→ Directions for this task: Beginning with the line where "At the r²SCAN" occurs, transcribe every line exactly through the last line of the listing below, and no others.

→ Materials provided:
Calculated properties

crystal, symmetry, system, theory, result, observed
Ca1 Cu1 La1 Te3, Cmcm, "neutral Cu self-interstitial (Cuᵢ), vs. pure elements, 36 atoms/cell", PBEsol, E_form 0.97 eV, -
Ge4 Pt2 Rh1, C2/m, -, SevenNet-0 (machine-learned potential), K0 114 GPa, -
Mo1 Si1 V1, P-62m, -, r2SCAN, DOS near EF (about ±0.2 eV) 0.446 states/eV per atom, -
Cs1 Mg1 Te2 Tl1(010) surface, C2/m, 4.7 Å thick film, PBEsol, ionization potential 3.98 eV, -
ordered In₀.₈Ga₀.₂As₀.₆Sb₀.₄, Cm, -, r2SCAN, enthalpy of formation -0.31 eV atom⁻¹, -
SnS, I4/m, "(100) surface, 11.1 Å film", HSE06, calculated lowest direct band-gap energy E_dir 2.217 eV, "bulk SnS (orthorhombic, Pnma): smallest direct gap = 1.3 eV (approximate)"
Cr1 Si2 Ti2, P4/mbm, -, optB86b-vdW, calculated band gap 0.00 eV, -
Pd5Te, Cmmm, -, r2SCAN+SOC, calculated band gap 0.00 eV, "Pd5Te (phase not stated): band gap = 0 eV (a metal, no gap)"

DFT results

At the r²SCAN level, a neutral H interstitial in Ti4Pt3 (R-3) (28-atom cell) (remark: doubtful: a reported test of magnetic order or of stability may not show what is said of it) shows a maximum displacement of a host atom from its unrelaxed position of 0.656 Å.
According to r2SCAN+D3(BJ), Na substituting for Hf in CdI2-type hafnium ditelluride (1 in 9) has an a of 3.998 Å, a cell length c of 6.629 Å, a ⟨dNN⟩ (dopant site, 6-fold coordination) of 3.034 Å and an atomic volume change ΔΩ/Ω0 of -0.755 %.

→ Written response:
At the r²SCAN level, a neutral H interstitial in Ti4Pt3 (R-3) (28-atom cell) (remark: doubtful: a reported test of magnetic order or of stability may not show what is said of it) shows a maximum displacement of a host atom from its unrelaxed position of 0.656 Å.
According to r2SCAN+D3(BJ), Na substituting for Hf in CdI2-type hafnium ditelluride (1 in 9) has an a of 3.998 Å, a cell length c of 6.629 Å, a ⟨dNN⟩ (dopant site, 6-fold coordination) of 3.034 Å and an atomic volume change ΔΩ/Ω0 of -0.755 %.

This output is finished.